WHAT IS BEING ASKED: Only one stretch of the records below is wanted: the lines from the one holding "amorphous SiO2/HfO2 with a mixed-oxide dipole layer (75%" through the one holding "-1.3 eV per atom". Return it exactly, both ends included.

(Stored items)
..............................
Estimates, from a fitted model

# ML-estimated elastic stiffness constant C11 [GPa]; ML-estimated mean atomic volume [Å^3]
Eu<sub>0.9</sub>Sr<sub>0.1</sub>S, 120 27
cesium trifluorozincate, 80 17.1
CaHF, 110 13.2
HgIr3, 380 15.4
nickel metasilicate, 270 10.1
Fe<sub>0.8</sub>Mn<sub>0.2</sub>, 200 12.0
LaAg<sub>2</sub>As, 120 22
CeRh<sub>13</sub>, 370 14.8
Sm<sub>0.6</sub>Nd<sub>0.4</sub>VO<sub>4</sub>, 210 14.2
SrOsF<sub>6</sub>, 71 13.5
Yb0.97Eu0.03 (P63/mmc), 27 41
AlCo<sub>3</sub>, 220 11.7
Sc<sub>2</sub>Zr<sub>2</sub>O<sub>7</sub>, 340 12.0
ZnIr, 310 13.8
Cs<sub>5</sub>Zr<sub>2</sub>ZnCl<sub>15</sub>, 26 30
Na<sub>2</sub>PdF<sub>6</sub>, 58 13.0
Formula  Space group  System  Theory  Remark  Result
Na4O5Zr  P-1  -  ML-r2SCAN, without spin-orbit coupling, over all directions  -  effective mass of electrons 1.6 m_0
amorphous SiO2/HfO2 with an oxide layer of Te  -  -  ML-r2SCAN meta-GGA  a learned potential made the glass; this method failed a lab check; the HfO2 is largely crystalline  V_t shift -0.91 V
Ca26NiO27  Fm-3m  -  ML-r2SCAN0  -  ΔH_f -3.1 eV per atom
Ta3As  Cm  -  ML-GGA-PBEsol  -  resistivity ρ at 300 K 119 μΩ·cm
amorphous SiO2/HfO2 with a mixed-oxide dipole layer (75% Eu, 25% Na)  -  -  ML-r2SCAN meta-GGA  a learned potential made the glass; this method failed a lab check; the HfO2 is largely crystalline  V_t shift -0.79 V
N8VZr7  Fm-3m  -  ML-r2SCAN meta-GGA  -  ΔH_f -1.9 eV per atom
Ta3Fe5Sn2S10  I-4m2  -  ML-r2SCAN, quasi-harmonic to first order  -  direction-averaged linear expansion coefficient α_L(300 K) computed with the r2SCAN functional 10 10⁻⁶/K
Mg3Ca on amorphous Al2O3  -  -  ML-r2SCAN meta-GGA  a learned potential made the glass  work of adhesion W_ad for rigid separation 1.9 J/m^2
amorphous SiO2/HfO2 with a mixed-oxide dipole layer (50% Rb, 50% Zr)  -  -  ML-r2SCAN meta-GGA  a learned potential made the glass; this method failed a lab check; the HfO2 is largely crystalline  V_t shift -1.15 V
AuNaSe2Sr  P321  -  ML-r2SCAN+rVV10  -  ΔH_f -1.3 eV per atom
In0.5625Al0.125Ga0.3125As/Al0.5Ga0.5As0.5Sb0.5, coherently strained to (001)-oriented In0.25Ga0.75As  -  -  ML-HSE06 + spin-orbit coupling  this method failed a lab check  conduction band offset of Al0.5Ga0.5As0.5Sb0.5 with respect to In0.5625Al0.125Ga0.3125As 0.8 eV
K3Mo2O4  Cmcm  (010) facet  ML-r2SCAN meta-GGA  -  WF 1.8 eV
Ti (10-11)/antimonene monolayer junction  -  -  ML-r2SCAN+rVV10 with HSE06 band edges  this method failed a lab check  n-type Schottky barrier 1.0 eV
Cd6Cs2S7  P-421m  -  ML-HSE06+D3  -  ΔH_f -0.9 eV per atom
CuC2N3  Cmcm  Mg on Cu's site  ML-HSE06 hybrid DFT  further charges may be stable  trap level E_t − E_v (+/0) 3.1 eV
Ag2Cs2Te4Ti  Fdd2  -  ML-DD-r2SCANH with spin-orbit coupling  -  estimated energy band gap 2.0 eV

Approximate values from a learned model for materials that may not exist (not first-principles results)

At the ML-r²SCAN+rVV10 level, amorphous Sb53Ge13Te34 (remark: a learned potential made the glass) shows a modulus of elasticity in tension of 27.4 GPa.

Learned estimates of DFT results for real and hypothetical materials (not calculations)

compound, space group, method, predicted E_gap [eV]
KTlTi2V2O10, "Pna2_1, orthorhombic", ML-r²SCAN+U, 2.83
..............................
RESPONSE FOR THIS EXERCISE:
amorphous SiO2/HfO2 with a mixed-oxide dipole layer (75% Eu, 25% Na)  -  -  ML-r2SCAN meta-GGA  a learned potential made the glass; this method failed a lab check; the HfO2 is largely crystalline  V_t shift -0.79 V
N8VZr7  Fm-3m  -  ML-r2SCAN meta-GGA  -  ΔH_f -1.9 eV per atom
Ta3Fe5Sn2S10  I-4m2  -  ML-r2SCAN, quasi-harmonic to first order  -  direction-averaged linear expansion coefficient α_L(300 K) computed with the r2SCAN functional 10 10⁻⁶/K
Mg3Ca on amorphous Al2O3  -  -  ML-r2SCAN meta-GGA  a learned potential made the glass  work of adhesion W_ad for rigid separation 1.9 J/m^2
amorphous SiO2/HfO2 with a mixed-oxide dipole layer (50% Rb, 50% Zr)  -  -  ML-r2SCAN meta-GGA  a learned potential made the glass; this method failed a lab check; the HfO2 is largely crystalline  V_t shift -1.15 V
AuNaSe2Sr  P321  -  ML-r2SCAN+rVV10  -  ΔH_f -1.3 eV per atom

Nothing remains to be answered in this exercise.